▸ **Work to be completed**
Report how many lines of the material contain the string "functional". Add nothing beyond the number.
::: Entries supplied :::
Computed values

compound & space group & functional & remark & E$_{mix}$ (ref. Sn$_2$SiGeO$_8$ and Hf$_2$SiGeO$_8$, both Immm) [meV/atom] \\
\hline
Hf$_3$SnSi$_2$Ge$_2$O$_{16}$ & Pmm2 & vdW-DF-cx & doubtful: it includes the strain energy of another functional's geometry & 4.957 \\
HfSnSiGeO$_8$ & Imm2 & MACE-MPA-0 (machine-learned potential) & - & 5.905 \\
:::
▸ **Finished exercise**
2